■ EXERCISE DIRECTIONS
Scan the records below for the line with "- P6/mmm LaCu2(10-10)" and the line with "- I4/mmm In(101)". Repeat those two lines and every line between them exactly, and nothing else.
RECORDED DATA START
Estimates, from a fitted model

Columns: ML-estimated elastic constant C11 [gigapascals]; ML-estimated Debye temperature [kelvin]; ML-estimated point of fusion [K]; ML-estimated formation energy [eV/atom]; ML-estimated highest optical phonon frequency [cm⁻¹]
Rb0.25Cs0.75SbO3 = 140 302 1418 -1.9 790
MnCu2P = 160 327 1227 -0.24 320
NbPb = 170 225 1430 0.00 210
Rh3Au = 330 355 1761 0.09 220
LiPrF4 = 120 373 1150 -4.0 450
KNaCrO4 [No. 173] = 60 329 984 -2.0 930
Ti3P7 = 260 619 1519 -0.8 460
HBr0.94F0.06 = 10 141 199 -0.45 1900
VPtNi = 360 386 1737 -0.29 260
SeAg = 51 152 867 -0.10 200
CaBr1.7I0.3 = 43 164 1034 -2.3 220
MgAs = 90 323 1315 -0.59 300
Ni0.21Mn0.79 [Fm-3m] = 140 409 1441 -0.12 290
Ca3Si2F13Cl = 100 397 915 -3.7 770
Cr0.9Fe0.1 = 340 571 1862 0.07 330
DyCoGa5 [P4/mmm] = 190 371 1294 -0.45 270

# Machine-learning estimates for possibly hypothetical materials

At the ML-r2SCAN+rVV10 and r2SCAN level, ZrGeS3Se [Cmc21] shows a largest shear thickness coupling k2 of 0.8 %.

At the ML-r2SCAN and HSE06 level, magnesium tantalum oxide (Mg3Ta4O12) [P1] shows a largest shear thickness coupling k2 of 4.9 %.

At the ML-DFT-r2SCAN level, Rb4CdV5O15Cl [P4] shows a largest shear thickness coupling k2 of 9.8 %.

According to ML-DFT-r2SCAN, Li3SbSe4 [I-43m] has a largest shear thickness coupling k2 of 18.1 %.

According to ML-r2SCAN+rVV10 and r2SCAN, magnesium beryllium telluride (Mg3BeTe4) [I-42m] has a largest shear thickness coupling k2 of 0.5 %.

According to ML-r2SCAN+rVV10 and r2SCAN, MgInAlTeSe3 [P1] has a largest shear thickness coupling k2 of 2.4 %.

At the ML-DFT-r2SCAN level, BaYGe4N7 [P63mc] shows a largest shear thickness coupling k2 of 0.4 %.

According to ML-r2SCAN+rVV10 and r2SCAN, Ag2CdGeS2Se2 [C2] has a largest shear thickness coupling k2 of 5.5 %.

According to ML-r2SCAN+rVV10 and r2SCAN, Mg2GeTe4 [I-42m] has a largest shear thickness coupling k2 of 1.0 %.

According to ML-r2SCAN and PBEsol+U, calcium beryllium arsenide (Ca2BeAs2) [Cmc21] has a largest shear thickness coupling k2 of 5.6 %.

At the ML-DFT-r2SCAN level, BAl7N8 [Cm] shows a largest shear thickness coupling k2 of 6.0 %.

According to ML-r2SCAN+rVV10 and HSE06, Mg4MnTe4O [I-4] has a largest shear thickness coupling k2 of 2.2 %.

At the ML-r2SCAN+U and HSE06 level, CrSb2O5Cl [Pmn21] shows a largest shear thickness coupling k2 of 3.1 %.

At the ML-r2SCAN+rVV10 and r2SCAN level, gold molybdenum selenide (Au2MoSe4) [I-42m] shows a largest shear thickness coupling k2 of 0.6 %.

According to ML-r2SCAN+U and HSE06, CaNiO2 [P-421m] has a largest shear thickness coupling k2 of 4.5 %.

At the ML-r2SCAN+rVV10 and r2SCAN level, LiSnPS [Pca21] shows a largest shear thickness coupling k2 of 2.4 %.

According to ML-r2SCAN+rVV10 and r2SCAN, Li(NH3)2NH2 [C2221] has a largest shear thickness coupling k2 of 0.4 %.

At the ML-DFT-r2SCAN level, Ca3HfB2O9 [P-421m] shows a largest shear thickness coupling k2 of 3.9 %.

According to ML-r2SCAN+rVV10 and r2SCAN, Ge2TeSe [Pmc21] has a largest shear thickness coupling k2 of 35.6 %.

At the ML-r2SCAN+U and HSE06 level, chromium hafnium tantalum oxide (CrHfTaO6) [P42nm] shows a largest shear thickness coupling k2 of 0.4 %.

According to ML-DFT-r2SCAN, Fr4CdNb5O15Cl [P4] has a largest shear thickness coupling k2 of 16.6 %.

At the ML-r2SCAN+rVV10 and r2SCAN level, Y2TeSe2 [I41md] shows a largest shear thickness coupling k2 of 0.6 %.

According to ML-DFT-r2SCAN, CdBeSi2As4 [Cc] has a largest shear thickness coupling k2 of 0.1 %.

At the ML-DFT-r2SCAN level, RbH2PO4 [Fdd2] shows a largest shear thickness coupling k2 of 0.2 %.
RECORDED DATA END
RECORDED DATA START
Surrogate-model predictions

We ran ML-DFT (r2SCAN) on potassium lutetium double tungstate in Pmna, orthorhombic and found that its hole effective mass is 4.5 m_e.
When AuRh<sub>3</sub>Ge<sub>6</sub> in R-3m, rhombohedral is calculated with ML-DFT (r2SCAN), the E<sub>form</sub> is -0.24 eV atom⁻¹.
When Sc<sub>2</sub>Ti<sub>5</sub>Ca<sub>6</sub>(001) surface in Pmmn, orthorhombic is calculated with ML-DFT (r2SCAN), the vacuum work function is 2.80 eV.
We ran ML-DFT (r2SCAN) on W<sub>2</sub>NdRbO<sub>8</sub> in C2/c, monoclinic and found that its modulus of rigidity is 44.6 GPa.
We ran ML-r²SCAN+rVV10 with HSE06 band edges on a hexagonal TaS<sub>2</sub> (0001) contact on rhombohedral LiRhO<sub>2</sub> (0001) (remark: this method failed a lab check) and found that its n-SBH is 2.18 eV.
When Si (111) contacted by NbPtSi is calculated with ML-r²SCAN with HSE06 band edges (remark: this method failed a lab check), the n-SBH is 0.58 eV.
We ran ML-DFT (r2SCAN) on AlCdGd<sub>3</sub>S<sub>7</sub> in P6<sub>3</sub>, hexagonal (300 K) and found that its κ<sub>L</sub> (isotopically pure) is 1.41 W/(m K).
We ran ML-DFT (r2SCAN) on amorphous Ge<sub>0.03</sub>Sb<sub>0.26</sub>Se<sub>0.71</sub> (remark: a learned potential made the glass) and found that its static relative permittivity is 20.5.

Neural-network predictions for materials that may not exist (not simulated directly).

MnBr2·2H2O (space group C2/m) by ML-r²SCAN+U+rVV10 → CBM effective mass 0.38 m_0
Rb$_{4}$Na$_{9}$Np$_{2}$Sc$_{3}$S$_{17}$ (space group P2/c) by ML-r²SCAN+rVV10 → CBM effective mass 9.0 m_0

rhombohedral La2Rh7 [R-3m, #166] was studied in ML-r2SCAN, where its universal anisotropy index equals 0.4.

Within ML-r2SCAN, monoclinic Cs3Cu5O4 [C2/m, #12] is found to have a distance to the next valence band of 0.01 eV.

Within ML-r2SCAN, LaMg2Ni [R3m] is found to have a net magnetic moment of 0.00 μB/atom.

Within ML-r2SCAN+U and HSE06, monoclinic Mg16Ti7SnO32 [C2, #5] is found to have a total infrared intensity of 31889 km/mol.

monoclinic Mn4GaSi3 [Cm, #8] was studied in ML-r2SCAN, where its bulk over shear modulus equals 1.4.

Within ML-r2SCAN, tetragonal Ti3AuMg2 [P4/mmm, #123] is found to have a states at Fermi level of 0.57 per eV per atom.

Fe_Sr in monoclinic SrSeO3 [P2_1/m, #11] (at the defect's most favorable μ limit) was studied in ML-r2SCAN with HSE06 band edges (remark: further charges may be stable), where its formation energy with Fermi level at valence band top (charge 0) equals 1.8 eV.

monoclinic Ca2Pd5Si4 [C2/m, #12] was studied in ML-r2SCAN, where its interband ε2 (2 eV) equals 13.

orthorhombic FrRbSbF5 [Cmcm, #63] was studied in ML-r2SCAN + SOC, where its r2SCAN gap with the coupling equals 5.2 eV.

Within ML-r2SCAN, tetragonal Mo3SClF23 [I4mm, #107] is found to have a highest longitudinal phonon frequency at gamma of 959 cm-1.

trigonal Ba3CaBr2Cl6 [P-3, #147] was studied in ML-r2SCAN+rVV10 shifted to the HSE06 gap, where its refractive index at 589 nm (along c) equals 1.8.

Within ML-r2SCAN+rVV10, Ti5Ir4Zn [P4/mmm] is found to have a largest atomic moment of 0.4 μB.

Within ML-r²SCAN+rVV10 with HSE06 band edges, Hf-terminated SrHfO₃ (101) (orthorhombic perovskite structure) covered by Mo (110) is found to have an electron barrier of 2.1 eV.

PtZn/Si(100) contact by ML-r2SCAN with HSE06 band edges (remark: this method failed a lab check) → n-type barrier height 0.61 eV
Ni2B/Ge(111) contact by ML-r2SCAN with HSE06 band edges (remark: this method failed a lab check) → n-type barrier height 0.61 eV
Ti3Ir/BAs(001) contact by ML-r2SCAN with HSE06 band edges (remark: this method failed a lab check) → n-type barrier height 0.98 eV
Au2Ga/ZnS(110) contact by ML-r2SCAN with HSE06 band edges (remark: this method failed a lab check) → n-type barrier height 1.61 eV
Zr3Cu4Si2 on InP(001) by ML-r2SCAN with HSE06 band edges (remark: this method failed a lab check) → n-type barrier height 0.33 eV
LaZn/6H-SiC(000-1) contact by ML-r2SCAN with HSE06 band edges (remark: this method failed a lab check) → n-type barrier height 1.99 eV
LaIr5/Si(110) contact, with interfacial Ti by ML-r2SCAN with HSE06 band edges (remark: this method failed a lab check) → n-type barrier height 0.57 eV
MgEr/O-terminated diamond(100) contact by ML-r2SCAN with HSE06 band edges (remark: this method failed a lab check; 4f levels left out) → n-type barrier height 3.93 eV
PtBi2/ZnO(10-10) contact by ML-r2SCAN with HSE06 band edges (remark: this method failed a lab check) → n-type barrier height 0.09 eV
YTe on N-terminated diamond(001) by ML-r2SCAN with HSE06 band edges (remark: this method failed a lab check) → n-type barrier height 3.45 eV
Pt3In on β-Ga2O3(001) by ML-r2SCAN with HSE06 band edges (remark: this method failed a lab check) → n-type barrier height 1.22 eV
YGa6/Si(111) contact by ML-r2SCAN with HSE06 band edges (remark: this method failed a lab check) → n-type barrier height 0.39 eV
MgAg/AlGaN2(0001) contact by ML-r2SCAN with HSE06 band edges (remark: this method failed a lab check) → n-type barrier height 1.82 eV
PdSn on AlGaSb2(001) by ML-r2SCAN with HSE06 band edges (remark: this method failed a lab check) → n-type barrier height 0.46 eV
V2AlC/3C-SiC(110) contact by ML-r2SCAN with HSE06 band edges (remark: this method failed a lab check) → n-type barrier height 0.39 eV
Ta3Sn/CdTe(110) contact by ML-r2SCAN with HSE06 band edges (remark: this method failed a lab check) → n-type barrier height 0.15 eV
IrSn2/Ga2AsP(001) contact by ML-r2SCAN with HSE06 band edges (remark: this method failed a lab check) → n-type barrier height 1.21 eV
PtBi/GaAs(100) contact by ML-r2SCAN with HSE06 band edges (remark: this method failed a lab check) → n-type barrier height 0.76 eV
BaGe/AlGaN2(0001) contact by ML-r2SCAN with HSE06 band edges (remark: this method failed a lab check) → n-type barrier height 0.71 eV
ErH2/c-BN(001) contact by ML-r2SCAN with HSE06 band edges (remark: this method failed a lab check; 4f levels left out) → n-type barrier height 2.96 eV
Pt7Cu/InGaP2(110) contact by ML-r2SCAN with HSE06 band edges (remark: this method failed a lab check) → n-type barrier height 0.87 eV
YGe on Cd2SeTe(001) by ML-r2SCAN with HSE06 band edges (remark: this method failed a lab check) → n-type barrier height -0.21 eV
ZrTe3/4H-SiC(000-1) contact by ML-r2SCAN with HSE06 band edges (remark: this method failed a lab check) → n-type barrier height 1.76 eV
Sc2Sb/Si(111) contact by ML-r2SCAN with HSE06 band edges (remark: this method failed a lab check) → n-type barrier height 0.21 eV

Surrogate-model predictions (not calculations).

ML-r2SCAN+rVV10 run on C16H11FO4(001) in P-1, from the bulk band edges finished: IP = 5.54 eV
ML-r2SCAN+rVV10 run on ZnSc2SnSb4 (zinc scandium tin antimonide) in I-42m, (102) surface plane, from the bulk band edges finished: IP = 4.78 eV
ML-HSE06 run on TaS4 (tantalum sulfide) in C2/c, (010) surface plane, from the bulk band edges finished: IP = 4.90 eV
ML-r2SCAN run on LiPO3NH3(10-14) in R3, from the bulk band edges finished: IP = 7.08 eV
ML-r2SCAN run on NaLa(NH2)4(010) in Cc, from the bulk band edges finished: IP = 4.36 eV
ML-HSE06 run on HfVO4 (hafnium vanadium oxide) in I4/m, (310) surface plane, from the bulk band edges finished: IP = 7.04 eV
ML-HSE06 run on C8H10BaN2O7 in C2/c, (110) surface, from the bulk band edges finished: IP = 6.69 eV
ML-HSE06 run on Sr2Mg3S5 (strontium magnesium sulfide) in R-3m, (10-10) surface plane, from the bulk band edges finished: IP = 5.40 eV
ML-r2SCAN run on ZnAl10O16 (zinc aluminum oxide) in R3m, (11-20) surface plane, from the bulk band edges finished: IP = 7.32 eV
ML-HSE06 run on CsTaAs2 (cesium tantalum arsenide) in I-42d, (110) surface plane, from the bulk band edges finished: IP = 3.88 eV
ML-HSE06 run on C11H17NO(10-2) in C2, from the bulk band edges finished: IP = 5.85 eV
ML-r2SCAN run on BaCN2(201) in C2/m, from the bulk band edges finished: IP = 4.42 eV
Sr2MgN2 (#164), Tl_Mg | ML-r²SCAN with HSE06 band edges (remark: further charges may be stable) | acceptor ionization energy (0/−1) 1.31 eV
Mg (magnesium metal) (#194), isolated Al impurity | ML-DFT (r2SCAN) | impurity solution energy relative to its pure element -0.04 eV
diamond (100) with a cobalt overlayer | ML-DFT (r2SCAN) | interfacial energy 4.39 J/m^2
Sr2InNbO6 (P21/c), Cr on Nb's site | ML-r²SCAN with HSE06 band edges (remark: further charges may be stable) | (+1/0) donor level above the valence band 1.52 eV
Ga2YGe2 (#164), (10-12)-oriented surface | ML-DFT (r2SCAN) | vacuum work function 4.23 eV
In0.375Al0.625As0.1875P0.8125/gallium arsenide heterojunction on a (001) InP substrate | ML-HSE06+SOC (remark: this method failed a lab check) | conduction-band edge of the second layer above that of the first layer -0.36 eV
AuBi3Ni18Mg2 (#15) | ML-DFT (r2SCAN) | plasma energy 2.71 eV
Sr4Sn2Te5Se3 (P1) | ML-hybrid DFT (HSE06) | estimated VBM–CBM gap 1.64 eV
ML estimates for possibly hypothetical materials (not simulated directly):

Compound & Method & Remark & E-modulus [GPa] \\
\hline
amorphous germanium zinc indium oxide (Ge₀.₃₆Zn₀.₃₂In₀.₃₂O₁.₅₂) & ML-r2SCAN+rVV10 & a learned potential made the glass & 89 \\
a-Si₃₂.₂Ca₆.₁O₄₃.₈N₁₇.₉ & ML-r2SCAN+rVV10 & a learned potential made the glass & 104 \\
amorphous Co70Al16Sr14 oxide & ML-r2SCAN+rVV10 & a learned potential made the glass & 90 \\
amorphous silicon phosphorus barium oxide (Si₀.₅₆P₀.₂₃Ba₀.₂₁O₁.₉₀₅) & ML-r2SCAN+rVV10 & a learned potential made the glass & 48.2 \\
RECORDED DATA END
RECORDED DATA START
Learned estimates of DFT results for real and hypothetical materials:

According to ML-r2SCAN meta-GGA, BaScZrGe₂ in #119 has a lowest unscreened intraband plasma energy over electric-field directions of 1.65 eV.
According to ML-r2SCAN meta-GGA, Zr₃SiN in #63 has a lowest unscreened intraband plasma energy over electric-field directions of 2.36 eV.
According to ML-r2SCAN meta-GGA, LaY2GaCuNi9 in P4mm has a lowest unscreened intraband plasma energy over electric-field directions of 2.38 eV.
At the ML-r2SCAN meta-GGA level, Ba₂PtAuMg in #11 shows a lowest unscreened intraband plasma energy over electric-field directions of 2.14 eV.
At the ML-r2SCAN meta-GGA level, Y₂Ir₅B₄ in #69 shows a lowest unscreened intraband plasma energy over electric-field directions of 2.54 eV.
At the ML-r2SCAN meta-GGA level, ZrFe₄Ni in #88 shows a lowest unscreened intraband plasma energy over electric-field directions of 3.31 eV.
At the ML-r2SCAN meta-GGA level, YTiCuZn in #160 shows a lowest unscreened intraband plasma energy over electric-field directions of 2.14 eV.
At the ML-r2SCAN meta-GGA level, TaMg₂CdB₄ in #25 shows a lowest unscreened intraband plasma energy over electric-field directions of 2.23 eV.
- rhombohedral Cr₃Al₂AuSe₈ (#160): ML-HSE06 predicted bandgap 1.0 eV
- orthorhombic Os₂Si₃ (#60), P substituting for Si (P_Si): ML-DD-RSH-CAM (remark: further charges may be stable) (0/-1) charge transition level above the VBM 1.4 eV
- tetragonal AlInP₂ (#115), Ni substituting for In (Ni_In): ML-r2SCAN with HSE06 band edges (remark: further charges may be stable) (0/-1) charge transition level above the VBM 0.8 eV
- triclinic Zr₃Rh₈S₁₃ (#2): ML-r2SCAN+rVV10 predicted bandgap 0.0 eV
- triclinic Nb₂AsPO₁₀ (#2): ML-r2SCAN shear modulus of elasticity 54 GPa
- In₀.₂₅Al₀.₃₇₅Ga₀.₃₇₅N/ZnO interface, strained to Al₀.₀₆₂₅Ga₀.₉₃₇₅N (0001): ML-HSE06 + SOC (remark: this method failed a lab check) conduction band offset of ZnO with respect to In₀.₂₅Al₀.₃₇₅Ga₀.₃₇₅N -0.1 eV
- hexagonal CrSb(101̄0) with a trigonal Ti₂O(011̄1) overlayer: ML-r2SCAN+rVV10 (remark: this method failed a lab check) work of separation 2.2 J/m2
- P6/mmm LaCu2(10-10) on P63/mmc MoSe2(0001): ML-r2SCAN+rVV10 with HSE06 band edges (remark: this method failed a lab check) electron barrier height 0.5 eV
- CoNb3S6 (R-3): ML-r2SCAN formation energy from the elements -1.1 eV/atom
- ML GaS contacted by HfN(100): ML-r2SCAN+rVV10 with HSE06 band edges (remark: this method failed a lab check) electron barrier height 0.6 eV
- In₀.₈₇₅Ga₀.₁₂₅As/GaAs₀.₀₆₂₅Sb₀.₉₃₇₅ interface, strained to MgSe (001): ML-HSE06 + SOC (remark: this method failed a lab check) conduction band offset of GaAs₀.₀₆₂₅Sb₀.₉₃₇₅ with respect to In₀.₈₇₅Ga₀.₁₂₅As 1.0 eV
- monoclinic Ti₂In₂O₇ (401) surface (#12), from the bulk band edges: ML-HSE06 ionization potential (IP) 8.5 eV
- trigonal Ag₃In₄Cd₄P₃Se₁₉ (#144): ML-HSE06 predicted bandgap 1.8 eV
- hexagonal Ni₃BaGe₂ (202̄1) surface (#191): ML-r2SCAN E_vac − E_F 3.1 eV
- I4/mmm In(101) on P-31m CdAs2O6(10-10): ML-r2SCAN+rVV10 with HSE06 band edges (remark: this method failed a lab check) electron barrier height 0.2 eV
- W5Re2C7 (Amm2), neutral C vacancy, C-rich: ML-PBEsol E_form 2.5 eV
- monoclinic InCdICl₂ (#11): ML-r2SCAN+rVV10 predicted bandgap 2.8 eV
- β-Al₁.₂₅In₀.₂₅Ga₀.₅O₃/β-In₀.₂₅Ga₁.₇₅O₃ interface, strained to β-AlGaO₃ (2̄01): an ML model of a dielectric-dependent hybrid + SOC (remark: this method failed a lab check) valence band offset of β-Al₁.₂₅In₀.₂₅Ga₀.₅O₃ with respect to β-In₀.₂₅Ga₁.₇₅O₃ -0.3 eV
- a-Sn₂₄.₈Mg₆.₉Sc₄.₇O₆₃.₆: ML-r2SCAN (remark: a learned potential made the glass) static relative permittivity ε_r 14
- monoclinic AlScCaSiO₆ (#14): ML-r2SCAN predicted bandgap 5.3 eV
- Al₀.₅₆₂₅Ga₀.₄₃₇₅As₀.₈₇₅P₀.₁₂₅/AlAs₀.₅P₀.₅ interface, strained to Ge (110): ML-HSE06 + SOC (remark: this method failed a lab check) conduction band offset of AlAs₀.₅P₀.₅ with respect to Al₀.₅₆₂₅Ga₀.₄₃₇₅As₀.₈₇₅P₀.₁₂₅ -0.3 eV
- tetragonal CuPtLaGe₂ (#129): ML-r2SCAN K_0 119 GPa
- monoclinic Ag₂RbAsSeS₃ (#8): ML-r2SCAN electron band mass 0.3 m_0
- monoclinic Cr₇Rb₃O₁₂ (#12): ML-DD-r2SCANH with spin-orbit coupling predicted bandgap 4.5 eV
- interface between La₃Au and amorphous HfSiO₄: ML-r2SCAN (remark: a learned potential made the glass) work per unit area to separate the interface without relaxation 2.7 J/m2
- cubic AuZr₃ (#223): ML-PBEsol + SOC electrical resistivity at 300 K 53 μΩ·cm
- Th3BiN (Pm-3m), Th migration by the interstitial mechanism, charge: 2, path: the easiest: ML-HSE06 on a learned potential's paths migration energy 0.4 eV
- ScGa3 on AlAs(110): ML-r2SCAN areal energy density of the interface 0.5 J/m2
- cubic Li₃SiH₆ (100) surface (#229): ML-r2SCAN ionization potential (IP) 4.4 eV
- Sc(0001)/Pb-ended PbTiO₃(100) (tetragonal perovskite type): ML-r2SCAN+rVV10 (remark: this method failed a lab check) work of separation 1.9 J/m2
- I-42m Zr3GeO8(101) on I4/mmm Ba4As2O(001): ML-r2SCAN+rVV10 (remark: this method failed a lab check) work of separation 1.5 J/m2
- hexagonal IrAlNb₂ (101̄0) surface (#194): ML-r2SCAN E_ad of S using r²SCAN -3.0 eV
RECORDED DATA END
■ SOLUTION FOR THIS PROBLEM
- P6/mmm LaCu2(10-10) on P63/mmc MoSe2(0001): ML-r2SCAN+rVV10 with HSE06 band edges (remark: this method failed a lab check) electron barrier height 0.5 eV
- CoNb3S6 (R-3): ML-r2SCAN formation energy from the elements -1.1 eV/atom
- ML GaS contacted by HfN(100): ML-r2SCAN+rVV10 with HSE06 band edges (remark: this method failed a lab check) electron barrier height 0.6 eV
- In₀.₈₇₅Ga₀.₁₂₅As/GaAs₀.₀₆₂₅Sb₀.₉₃₇₅ interface, strained to MgSe (001): ML-HSE06 + SOC (remark: this method failed a lab check) conduction band offset of GaAs₀.₀₆₂₅Sb₀.₉₃₇₅ with respect to In₀.₈₇₅Ga₀.₁₂₅As 1.0 eV
- monoclinic Ti₂In₂O₇ (401) surface (#12), from the bulk band edges: ML-HSE06 ionization potential (IP) 8.5 eV
- trigonal Ag₃In₄Cd₄P₃Se₁₉ (#144): ML-HSE06 predicted bandgap 1.8 eV
- hexagonal Ni₃BaGe₂ (202̄1) surface (#191): ML-r2SCAN E_vac − E_F 3.1 eV
- I4/mmm In(101) on P-31m CdAs2O6(10-10): ML-r2SCAN+rVV10 with HSE06 band edges (remark: this method failed a lab check) electron barrier height 0.2 eV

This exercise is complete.